Exercise prompt:
Begin with the line in which "1L-PdS2 in contact" appears and end with the final line of the entries. Retype each one exactly and add nothing.

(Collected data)

════

# Predictions of a model fitted to DFT for possibly hypothetical materials (not first-principles results)

Compound	Symmetry	System	Theory	Remark	Result
monoclinic GeBO3	P2_1/c	-	ML-DFT-HSE06	-	optical permittivity ε_opt 2.68
a-Ge0.52Ta0.35Zr0.13Ox	-	-	ML-DFT-r2SCAN	a learned potential made the glass	static relative permittivity 11.1
cubic Nb	Im-3m	isolated Cu solute atom	ML-DFT-r2SCAN	-	solution energy referenced to the solute's elemental chemical potential 0.46 eV
1L-PdS2 in contact with VSe2	-	-	ML-r2SCAN+rVV10 with HSE06 band edges	this method failed a lab check	E_c − E_F at the interface 1.17 eV
hexagonal Zr2CrSb	P-6m2	(11-22) slab	ML-r2SCAN+rVV10	-	surface formation energy 1.66 J/m2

════

Final answer:
1L-PdS2 in contact with VSe2	-	-	ML-r2SCAN+rVV10 with HSE06 band edges	this method failed a lab check	E_c − E_F at the interface 1.17 eV
hexagonal Zr2CrSb	P-6m2	(11-22) slab	ML-r2SCAN+rVV10	-	surface formation energy 1.66 J/m2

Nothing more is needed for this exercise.